> **Assignment**
Please quote exactly the lines below from the line containing "O 2.209 8.07 13.936" to the line containing "O 2.317 9.943 13.826", both lines included, and nothing else.

> **Material for this exercise**
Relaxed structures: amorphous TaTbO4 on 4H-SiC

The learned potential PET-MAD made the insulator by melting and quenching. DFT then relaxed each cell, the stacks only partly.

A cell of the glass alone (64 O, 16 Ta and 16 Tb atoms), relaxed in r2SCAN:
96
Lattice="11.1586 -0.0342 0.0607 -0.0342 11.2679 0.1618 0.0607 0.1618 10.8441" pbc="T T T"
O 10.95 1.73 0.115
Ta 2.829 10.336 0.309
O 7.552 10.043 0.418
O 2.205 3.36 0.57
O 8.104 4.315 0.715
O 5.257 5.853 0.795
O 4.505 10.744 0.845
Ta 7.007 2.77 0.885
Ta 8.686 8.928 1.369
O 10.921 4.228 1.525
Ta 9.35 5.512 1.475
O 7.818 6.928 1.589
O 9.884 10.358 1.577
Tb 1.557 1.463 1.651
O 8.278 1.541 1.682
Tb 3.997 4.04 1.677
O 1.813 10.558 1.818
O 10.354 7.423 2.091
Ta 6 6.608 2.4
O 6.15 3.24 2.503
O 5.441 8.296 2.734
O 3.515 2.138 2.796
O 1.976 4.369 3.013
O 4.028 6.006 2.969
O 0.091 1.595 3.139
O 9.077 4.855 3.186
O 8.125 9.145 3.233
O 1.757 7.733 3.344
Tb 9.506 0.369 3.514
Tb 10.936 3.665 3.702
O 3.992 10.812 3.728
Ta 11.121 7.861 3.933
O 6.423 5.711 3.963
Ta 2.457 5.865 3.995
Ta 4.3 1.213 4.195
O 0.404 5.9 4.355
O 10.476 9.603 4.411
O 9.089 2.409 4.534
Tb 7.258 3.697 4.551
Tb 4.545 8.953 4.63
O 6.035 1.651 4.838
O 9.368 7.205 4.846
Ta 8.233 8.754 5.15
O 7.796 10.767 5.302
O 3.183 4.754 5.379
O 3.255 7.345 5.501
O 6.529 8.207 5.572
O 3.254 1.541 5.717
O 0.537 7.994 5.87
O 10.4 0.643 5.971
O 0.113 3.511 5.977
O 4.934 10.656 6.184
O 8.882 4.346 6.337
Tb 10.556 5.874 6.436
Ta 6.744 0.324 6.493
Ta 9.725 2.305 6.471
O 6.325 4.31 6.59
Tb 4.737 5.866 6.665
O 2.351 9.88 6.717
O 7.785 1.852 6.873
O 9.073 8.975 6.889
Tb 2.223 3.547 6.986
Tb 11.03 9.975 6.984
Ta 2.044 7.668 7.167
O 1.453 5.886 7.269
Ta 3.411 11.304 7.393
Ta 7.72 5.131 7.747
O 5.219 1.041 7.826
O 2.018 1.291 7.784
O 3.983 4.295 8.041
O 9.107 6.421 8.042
--
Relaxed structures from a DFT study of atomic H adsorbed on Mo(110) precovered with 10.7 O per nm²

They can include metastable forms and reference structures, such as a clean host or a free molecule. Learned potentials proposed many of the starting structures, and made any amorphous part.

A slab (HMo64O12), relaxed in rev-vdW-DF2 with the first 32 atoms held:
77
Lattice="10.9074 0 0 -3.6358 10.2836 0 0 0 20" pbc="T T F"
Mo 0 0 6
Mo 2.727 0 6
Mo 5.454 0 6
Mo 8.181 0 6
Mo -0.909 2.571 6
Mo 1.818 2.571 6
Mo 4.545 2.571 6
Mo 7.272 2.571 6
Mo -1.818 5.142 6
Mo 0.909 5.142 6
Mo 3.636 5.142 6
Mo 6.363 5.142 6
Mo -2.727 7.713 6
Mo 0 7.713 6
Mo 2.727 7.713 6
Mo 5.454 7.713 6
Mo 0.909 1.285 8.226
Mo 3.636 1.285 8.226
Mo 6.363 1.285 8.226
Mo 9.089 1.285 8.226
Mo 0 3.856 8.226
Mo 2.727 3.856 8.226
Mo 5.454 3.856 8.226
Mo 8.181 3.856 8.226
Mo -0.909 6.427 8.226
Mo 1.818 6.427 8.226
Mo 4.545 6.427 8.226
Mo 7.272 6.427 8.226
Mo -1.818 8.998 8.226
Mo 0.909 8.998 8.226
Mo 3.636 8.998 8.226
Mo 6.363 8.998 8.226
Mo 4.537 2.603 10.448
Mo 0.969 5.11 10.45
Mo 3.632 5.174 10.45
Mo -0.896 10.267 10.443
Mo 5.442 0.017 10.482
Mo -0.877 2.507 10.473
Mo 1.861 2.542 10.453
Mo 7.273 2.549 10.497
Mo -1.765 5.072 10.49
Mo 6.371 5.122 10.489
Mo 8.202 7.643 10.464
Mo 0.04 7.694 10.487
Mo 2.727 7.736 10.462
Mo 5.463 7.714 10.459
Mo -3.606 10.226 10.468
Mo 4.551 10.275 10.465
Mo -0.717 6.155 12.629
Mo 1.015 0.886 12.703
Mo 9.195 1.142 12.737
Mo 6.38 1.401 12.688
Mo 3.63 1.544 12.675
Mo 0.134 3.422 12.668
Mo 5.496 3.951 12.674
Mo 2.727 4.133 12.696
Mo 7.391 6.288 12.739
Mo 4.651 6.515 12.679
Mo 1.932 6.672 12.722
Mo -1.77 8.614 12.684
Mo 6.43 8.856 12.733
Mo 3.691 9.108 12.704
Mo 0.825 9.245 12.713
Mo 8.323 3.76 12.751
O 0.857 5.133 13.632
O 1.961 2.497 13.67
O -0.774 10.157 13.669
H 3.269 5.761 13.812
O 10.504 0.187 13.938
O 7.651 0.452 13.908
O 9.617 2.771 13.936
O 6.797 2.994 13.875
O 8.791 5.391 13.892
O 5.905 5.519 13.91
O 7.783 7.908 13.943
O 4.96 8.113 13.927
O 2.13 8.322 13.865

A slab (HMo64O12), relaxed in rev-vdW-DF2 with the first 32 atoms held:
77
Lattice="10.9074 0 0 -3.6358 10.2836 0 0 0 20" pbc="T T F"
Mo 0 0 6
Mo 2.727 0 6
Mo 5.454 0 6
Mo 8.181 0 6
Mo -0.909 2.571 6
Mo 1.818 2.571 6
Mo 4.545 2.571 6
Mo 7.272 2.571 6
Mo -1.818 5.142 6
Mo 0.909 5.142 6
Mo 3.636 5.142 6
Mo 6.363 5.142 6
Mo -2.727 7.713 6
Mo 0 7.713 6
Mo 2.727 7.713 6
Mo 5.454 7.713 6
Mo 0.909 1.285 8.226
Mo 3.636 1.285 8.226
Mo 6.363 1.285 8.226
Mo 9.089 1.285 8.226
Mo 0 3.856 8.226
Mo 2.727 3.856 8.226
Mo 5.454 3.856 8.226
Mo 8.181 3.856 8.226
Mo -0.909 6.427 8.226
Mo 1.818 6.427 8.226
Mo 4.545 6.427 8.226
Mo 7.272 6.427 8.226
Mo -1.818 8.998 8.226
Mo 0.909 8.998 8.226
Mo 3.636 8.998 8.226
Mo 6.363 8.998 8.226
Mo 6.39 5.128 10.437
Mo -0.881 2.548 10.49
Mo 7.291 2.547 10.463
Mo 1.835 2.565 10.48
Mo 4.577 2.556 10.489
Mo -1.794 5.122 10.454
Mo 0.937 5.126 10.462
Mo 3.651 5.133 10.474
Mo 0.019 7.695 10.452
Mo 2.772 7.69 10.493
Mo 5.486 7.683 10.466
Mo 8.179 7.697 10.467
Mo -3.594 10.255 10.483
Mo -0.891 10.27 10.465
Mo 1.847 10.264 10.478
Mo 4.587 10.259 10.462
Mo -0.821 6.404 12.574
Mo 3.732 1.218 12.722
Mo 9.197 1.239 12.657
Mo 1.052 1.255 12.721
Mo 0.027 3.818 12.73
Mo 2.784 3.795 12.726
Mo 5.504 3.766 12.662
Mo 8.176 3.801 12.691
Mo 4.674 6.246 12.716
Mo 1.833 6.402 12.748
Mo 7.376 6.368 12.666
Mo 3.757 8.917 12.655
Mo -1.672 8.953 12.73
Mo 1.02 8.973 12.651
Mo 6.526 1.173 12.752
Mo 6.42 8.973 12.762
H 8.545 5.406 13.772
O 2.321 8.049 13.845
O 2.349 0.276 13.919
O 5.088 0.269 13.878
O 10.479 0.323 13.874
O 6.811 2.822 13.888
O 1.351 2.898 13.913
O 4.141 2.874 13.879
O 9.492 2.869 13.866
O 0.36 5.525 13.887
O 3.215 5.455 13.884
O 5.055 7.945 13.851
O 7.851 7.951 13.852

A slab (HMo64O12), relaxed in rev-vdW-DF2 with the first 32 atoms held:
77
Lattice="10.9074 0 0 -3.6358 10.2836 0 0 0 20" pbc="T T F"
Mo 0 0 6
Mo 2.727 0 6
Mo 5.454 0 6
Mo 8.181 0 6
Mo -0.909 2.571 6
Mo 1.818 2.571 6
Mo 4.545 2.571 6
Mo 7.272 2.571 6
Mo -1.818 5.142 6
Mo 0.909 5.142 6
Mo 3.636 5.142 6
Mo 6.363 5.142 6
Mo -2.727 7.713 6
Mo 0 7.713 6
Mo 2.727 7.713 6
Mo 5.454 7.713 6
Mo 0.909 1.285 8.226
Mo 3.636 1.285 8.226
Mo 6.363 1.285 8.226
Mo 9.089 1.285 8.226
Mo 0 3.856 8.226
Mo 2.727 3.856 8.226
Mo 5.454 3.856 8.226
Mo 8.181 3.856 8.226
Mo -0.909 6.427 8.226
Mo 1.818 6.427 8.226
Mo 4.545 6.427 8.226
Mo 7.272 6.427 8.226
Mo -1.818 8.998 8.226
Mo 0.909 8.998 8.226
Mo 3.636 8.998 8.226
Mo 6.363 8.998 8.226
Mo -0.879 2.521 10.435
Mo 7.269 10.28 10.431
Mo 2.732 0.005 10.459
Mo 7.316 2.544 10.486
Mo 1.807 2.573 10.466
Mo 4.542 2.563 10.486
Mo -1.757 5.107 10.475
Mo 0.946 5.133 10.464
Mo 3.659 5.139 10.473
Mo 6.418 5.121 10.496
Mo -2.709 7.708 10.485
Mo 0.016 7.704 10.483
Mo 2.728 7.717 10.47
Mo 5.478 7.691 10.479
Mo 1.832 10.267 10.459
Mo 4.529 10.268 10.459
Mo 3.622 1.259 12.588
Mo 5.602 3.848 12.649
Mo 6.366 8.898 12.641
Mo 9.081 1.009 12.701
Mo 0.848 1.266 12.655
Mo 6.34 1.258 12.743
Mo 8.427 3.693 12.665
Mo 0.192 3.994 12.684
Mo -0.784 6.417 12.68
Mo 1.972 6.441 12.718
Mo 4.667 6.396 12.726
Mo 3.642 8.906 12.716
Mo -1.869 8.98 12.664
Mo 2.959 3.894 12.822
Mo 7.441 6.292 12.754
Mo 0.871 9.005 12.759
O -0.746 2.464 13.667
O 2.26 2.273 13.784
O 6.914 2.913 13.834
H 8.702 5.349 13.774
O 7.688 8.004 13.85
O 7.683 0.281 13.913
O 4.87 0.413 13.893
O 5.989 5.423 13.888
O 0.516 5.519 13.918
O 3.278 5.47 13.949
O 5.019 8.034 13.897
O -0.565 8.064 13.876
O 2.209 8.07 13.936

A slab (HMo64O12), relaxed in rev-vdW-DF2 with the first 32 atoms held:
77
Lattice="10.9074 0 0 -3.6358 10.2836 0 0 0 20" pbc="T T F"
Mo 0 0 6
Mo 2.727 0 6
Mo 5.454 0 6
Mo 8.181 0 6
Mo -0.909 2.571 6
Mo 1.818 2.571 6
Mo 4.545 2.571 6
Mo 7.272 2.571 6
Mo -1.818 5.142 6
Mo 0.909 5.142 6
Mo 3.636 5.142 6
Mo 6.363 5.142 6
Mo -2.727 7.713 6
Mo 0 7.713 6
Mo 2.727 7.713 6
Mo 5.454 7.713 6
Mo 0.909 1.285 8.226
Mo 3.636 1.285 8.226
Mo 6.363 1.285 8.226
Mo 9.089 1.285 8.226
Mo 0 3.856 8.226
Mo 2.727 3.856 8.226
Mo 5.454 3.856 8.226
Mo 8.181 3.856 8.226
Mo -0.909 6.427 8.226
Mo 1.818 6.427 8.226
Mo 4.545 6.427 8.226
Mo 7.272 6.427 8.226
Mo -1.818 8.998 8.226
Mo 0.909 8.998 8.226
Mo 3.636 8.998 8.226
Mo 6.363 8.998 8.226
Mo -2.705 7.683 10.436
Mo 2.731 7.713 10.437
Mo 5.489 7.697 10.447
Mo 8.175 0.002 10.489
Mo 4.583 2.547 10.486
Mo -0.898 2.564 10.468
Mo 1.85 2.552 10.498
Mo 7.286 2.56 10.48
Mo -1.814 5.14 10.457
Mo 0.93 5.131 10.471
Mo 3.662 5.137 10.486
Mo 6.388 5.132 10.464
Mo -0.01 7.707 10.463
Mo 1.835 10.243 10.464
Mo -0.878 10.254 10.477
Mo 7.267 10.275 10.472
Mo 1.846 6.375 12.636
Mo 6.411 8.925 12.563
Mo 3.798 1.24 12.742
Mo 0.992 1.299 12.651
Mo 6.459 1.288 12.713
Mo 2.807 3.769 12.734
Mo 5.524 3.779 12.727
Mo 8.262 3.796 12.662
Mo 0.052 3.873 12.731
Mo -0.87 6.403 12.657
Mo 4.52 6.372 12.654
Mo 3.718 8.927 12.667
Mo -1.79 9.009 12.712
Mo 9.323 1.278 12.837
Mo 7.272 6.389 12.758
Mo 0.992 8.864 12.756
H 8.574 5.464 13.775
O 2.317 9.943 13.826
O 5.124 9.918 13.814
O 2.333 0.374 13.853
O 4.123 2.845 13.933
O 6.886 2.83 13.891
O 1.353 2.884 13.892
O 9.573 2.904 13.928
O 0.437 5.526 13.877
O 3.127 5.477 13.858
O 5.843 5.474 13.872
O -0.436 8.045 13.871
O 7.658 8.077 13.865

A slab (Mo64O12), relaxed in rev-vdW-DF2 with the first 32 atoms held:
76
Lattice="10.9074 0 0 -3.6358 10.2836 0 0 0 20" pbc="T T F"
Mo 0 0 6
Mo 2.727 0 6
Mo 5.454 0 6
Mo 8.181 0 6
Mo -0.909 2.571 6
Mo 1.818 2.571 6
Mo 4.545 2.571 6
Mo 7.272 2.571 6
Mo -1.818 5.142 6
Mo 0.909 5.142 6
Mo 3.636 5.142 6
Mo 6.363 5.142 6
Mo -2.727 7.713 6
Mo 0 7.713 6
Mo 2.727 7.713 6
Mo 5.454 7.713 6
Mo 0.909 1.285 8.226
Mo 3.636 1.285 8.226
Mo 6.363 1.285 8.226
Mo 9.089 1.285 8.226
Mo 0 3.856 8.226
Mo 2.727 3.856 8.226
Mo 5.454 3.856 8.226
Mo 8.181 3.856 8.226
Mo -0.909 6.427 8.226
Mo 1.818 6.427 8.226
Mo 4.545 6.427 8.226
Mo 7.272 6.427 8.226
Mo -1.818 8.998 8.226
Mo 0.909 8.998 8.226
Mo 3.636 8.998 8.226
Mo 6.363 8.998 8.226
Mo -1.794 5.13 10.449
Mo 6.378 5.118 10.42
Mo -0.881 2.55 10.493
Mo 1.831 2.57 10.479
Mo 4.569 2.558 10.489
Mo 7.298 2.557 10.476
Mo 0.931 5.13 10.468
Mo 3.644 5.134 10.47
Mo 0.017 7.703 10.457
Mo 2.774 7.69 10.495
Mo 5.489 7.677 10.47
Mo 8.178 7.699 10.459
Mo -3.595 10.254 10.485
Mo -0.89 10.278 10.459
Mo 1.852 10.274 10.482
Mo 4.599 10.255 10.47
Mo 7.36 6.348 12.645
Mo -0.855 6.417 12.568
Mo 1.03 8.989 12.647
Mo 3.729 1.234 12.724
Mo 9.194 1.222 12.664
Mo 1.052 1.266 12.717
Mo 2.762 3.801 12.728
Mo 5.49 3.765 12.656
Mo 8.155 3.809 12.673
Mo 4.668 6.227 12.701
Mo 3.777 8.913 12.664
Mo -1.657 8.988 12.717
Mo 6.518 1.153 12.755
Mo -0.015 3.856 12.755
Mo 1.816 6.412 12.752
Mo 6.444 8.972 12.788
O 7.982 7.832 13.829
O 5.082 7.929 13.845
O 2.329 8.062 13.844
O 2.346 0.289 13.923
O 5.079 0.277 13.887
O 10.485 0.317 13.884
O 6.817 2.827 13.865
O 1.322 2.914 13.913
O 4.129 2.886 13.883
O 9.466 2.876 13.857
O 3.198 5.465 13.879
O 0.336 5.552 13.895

> **Result for this task**
O 2.209 8.07 13.936

A slab (HMo64O12), relaxed in rev-vdW-DF2 with the first 32 atoms held:
77
Lattice="10.9074 0 0 -3.6358 10.2836 0 0 0 20" pbc="T T F"
Mo 0 0 6
Mo 2.727 0 6
Mo 5.454 0 6
Mo 8.181 0 6
Mo -0.909 2.571 6
Mo 1.818 2.571 6
Mo 4.545 2.571 6
Mo 7.272 2.571 6
Mo -1.818 5.142 6
Mo 0.909 5.142 6
Mo 3.636 5.142 6
Mo 6.363 5.142 6
Mo -2.727 7.713 6
Mo 0 7.713 6
Mo 2.727 7.713 6
Mo 5.454 7.713 6
Mo 0.909 1.285 8.226
Mo 3.636 1.285 8.226
Mo 6.363 1.285 8.226
Mo 9.089 1.285 8.226
Mo 0 3.856 8.226
Mo 2.727 3.856 8.226
Mo 5.454 3.856 8.226
Mo 8.181 3.856 8.226
Mo -0.909 6.427 8.226
Mo 1.818 6.427 8.226
Mo 4.545 6.427 8.226
Mo 7.272 6.427 8.226
Mo -1.818 8.998 8.226
Mo 0.909 8.998 8.226
Mo 3.636 8.998 8.226
Mo 6.363 8.998 8.226
Mo -2.705 7.683 10.436
Mo 2.731 7.713 10.437
Mo 5.489 7.697 10.447
Mo 8.175 0.002 10.489
Mo 4.583 2.547 10.486
Mo -0.898 2.564 10.468
Mo 1.85 2.552 10.498
Mo 7.286 2.56 10.48
Mo -1.814 5.14 10.457
Mo 0.93 5.131 10.471
Mo 3.662 5.137 10.486
Mo 6.388 5.132 10.464
Mo -0.01 7.707 10.463
Mo 1.835 10.243 10.464
Mo -0.878 10.254 10.477
Mo 7.267 10.275 10.472
Mo 1.846 6.375 12.636
Mo 6.411 8.925 12.563
Mo 3.798 1.24 12.742
Mo 0.992 1.299 12.651
Mo 6.459 1.288 12.713
Mo 2.807 3.769 12.734
Mo 5.524 3.779 12.727
Mo 8.262 3.796 12.662
Mo 0.052 3.873 12.731
Mo -0.87 6.403 12.657
Mo 4.52 6.372 12.654
Mo 3.718 8.927 12.667
Mo -1.79 9.009 12.712
Mo 9.323 1.278 12.837
Mo 7.272 6.389 12.758
Mo 0.992 8.864 12.756
H 8.574 5.464 13.775
O 2.317 9.943 13.826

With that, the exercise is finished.